### Directions
In the entries below, find the line with "O 6.713 11.103 10.384" and the line with "In 5.241 6.277 12.293". Reproduce those two lines and every line between them exactly, and nothing more.

### Material supplied

++++++

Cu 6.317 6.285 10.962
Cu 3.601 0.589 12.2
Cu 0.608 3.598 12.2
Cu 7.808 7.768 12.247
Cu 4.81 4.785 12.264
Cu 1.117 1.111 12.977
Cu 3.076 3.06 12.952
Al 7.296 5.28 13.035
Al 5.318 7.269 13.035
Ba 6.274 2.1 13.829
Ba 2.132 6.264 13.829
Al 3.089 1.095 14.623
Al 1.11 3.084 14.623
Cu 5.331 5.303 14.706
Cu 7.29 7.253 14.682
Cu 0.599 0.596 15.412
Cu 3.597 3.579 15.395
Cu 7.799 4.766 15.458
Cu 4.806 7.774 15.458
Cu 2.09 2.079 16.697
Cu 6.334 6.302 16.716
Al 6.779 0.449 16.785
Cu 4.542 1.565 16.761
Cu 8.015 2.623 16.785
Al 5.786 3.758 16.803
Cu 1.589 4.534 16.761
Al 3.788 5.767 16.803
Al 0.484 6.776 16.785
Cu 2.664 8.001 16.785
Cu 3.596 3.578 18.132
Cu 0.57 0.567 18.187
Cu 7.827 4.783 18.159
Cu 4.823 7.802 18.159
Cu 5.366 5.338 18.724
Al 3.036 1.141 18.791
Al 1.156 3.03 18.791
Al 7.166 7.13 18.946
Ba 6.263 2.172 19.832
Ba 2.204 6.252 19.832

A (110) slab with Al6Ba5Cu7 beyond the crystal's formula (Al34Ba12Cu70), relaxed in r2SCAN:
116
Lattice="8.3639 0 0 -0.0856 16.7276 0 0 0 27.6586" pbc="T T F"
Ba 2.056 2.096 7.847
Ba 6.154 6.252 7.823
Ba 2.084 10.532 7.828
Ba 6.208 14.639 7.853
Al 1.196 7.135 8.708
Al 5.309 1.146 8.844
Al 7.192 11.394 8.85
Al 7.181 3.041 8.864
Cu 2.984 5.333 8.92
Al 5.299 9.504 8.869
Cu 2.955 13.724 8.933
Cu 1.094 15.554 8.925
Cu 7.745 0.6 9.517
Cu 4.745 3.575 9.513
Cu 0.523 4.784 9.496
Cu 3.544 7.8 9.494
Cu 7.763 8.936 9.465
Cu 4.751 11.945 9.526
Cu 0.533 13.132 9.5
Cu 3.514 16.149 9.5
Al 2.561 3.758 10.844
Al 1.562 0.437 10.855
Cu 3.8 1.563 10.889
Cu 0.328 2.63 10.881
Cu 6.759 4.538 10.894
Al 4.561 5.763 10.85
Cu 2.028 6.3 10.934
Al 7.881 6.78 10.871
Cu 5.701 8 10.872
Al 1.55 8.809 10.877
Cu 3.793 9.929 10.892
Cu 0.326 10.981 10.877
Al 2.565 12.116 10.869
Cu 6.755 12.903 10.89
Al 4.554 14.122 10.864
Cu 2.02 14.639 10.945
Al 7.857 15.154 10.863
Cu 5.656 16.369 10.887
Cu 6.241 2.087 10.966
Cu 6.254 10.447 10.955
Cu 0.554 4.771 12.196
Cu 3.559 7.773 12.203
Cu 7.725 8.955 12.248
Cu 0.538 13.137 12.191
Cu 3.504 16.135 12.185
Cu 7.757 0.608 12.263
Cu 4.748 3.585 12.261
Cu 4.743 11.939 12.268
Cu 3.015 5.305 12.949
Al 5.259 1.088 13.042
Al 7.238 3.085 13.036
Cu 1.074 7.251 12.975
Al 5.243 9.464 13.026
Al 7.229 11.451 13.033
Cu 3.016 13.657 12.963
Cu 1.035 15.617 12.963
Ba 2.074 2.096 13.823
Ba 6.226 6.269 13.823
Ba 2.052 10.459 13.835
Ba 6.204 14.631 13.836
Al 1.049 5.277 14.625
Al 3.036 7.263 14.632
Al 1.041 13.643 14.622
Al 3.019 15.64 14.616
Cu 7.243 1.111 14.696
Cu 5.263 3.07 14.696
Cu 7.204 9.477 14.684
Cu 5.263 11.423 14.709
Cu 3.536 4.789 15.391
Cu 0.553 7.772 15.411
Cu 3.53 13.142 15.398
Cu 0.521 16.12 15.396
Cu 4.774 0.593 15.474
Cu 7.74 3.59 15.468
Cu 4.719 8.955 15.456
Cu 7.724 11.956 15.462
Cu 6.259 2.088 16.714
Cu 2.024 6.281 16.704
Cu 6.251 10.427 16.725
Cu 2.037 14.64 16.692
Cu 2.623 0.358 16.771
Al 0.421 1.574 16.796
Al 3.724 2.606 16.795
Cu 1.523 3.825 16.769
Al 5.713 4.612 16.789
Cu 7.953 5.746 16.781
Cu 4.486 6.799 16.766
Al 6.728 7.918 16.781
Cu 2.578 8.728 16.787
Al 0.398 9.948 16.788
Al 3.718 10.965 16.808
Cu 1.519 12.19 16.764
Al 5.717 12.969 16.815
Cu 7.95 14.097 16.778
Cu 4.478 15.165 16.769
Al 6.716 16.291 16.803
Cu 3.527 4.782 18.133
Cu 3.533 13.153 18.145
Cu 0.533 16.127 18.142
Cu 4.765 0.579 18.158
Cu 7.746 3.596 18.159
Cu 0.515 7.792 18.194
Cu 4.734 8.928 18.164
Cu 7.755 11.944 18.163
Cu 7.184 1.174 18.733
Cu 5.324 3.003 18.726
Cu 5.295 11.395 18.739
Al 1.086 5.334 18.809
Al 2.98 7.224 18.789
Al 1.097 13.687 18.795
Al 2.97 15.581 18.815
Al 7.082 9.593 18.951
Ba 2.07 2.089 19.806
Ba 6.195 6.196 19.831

++++++

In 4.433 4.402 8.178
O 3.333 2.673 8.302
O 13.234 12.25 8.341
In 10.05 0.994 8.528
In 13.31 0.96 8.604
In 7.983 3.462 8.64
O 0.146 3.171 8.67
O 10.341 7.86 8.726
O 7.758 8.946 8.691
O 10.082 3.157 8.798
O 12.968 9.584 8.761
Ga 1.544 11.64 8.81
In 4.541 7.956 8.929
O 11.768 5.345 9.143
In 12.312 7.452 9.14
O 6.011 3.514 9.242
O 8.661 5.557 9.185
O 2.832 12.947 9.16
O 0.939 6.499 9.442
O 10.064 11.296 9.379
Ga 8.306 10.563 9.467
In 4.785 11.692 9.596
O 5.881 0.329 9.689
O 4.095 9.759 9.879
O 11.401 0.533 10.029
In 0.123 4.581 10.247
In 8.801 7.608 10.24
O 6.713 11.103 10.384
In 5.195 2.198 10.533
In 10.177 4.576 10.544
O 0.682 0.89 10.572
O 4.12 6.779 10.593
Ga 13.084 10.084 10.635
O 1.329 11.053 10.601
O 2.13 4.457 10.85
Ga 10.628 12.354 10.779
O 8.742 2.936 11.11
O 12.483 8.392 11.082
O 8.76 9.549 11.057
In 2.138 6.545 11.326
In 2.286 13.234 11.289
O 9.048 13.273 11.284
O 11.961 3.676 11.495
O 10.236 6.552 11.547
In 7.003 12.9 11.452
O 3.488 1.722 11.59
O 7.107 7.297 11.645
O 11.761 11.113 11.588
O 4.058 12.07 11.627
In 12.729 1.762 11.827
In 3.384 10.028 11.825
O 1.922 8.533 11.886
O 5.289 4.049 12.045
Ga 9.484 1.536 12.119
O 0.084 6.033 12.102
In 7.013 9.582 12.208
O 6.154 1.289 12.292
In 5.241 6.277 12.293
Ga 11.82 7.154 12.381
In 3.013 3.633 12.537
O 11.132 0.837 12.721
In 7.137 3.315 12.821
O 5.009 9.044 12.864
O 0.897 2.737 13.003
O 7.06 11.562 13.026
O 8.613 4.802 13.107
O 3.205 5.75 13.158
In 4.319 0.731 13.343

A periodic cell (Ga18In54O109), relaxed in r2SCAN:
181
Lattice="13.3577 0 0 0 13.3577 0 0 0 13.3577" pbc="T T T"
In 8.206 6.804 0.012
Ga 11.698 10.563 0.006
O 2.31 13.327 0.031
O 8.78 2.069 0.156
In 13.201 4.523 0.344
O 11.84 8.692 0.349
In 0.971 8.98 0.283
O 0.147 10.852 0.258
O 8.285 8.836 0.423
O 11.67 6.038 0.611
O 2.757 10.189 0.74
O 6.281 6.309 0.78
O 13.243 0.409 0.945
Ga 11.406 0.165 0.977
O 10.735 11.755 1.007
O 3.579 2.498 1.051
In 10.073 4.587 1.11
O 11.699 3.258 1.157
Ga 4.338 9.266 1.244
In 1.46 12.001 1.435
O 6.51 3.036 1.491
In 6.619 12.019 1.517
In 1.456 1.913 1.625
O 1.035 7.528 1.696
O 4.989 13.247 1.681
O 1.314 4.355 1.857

++++++

### Task output
O 6.713 11.103 10.384
In 5.195 2.198 10.533
In 10.177 4.576 10.544
O 0.682 0.89 10.572
O 4.12 6.779 10.593
Ga 13.084 10.084 10.635
O 1.329 11.053 10.601
O 2.13 4.457 10.85
Ga 10.628 12.354 10.779
O 8.742 2.936 11.11
O 12.483 8.392 11.082
O 8.76 9.549 11.057
In 2.138 6.545 11.326
In 2.286 13.234 11.289
O 9.048 13.273 11.284
O 11.961 3.676 11.495
O 10.236 6.552 11.547
In 7.003 12.9 11.452
O 3.488 1.722 11.59
O 7.107 7.297 11.645
O 11.761 11.113 11.588
O 4.058 12.07 11.627
In 12.729 1.762 11.827
In 3.384 10.028 11.825
O 1.922 8.533 11.886
O 5.289 4.049 12.045
Ga 9.484 1.536 12.119
O 0.084 6.033 12.102
In 7.013 9.582 12.208
O 6.154 1.289 12.292
In 5.241 6.277 12.293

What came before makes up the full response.